• _What to do_
Each line from the one holding "Calculated properties" to the end of the listing below must be given again exactly as it appears.

• _Supplied data_
[Start of Attachment]

{"compound": "oxygen interstitial (O_i) in low-density amorphous InGaZnO4, density 5.24 g/cc", "system": "site hosting a peroxide (O₂²⁻) unit at defect charge 0, one O lying 2.14 and 2.15 Å from two In atoms, the other 2.04 Å from Zn and 2.28 Å from In", "method": "DD-PBE0", "remark": "a learned potential made the glass; not checked against measurements, and a related check on crystals missed; a single hole may be bound too weakly; one site in one model", "(0/1-) defect level below the bottom of the conduction band [eV]": 1.22, "(0/1-) defect level above the top of the valence band [eV]": 2.51}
Calculated properties

According to r²SCAN, tungsten (W) in Im-3m (sheared along [100] on (001), cell otherwise free to relax) has an interatomic distance of the W-W neighbours stretched most by the load at 28% strain in shear of 3.107 Å.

[End of Attachment]

• _Answer area_
Calculated properties

According to r²SCAN, tungsten (W) in Im-3m (sheared along [100] on (001), cell otherwise free to relax) has an interatomic distance of the W-W neighbours stretched most by the load at 28% strain in shear of 3.107 Å.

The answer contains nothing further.